*Problem details*. Only one portion of the data is to be written out: from the line bearing "Within an ML" through the line bearing "SrCaSeS (I-42m) was". Write it exactly as it appears.

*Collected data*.

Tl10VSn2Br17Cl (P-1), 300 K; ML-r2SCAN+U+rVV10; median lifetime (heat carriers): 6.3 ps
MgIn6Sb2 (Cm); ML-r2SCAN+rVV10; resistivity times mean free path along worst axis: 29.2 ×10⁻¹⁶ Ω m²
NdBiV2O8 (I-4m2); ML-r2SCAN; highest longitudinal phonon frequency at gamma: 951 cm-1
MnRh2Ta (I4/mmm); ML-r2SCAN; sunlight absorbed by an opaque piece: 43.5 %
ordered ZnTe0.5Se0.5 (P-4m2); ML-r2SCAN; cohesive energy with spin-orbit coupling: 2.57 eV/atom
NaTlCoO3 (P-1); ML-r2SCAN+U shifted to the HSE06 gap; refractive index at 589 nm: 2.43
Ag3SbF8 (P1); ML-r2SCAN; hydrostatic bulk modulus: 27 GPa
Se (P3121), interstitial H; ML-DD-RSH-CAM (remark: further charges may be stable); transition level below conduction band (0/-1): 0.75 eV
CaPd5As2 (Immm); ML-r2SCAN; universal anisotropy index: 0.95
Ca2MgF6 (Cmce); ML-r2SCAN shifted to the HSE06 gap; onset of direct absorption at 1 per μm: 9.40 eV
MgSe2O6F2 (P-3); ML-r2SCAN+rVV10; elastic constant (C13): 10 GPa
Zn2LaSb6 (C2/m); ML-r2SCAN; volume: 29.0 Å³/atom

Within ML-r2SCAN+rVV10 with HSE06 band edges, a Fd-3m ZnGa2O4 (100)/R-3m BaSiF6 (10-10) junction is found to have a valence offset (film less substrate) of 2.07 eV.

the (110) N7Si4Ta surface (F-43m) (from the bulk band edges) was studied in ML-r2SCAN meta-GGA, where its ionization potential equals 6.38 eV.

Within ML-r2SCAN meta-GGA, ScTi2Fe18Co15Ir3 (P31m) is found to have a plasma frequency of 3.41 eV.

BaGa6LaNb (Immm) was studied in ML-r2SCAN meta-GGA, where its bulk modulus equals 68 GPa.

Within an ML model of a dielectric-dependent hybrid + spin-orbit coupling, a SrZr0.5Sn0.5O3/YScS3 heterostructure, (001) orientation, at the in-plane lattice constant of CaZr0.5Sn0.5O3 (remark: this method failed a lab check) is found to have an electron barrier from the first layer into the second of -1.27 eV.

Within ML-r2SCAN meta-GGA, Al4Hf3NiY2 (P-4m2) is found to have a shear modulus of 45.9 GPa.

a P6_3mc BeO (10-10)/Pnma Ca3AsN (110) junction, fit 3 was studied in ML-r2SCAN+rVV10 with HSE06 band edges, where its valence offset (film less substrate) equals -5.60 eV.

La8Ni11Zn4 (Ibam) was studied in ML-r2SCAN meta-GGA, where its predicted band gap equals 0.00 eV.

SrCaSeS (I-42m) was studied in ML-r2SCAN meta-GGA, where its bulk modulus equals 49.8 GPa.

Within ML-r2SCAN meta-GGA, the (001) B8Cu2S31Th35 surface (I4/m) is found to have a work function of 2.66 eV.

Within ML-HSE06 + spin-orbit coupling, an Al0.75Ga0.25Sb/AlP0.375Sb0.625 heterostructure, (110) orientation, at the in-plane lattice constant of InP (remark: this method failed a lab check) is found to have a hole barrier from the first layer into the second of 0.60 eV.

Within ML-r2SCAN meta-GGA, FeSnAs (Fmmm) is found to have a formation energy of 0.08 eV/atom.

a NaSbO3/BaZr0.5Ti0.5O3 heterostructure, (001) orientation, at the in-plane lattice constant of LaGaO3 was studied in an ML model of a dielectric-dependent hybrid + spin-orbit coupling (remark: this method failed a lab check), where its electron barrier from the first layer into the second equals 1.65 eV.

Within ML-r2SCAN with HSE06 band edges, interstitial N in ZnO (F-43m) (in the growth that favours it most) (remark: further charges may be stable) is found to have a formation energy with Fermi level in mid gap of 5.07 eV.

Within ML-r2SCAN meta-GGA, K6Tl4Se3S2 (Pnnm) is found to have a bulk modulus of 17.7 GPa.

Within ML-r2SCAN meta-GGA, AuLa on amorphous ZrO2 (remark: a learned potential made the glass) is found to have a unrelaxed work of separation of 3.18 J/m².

* * *

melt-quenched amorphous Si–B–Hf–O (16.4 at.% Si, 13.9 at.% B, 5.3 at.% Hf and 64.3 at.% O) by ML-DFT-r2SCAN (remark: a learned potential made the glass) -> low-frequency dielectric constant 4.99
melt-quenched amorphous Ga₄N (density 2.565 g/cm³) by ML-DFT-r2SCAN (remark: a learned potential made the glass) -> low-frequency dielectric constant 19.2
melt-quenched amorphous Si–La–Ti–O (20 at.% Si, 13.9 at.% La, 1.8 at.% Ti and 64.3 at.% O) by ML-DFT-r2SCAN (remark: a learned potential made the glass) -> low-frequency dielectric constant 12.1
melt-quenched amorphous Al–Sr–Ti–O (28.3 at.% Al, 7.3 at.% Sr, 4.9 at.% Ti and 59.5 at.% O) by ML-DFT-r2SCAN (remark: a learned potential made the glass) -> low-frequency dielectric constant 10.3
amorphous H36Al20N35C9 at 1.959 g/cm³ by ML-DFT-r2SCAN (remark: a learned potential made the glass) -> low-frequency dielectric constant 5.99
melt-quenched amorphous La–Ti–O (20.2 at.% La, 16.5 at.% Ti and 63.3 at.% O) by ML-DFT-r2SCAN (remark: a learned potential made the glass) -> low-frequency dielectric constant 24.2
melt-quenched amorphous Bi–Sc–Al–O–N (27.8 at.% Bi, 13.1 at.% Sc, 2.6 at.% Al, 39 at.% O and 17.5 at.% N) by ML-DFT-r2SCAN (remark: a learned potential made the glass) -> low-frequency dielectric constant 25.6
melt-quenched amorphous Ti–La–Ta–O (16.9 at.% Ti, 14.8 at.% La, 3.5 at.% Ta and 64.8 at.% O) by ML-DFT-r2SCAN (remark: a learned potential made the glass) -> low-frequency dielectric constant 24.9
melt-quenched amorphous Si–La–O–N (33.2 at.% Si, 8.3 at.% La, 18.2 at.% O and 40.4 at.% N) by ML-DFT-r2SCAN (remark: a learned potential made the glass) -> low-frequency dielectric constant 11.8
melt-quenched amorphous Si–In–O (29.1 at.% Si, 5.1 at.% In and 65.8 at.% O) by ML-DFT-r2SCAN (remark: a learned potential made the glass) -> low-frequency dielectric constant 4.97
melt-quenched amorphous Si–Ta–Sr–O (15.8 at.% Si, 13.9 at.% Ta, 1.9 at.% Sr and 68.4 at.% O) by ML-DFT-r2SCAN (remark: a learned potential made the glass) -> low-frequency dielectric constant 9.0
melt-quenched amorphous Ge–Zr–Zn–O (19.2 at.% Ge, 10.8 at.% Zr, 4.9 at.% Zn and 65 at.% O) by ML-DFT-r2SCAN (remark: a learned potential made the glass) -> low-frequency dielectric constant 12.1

*Task solution*.
Within an ML model of a dielectric-dependent hybrid + spin-orbit coupling, a SrZr0.5Sn0.5O3/YScS3 heterostructure, (001) orientation, at the in-plane lattice constant of CaZr0.5Sn0.5O3 (remark: this method failed a lab check) is found to have an electron barrier from the first layer into the second of -1.27 eV.

Within ML-r2SCAN meta-GGA, Al4Hf3NiY2 (P-4m2) is found to have a shear modulus of 45.9 GPa.

a P6_3mc BeO (10-10)/Pnma Ca3AsN (110) junction, fit 3 was studied in ML-r2SCAN+rVV10 with HSE06 band edges, where its valence offset (film less substrate) equals -5.60 eV.

La8Ni11Zn4 (Ibam) was studied in ML-r2SCAN meta-GGA, where its predicted band gap equals 0.00 eV.

SrCaSeS (I-42m) was studied in ML-r2SCAN meta-GGA, where its bulk modulus equals 49.8 GPa.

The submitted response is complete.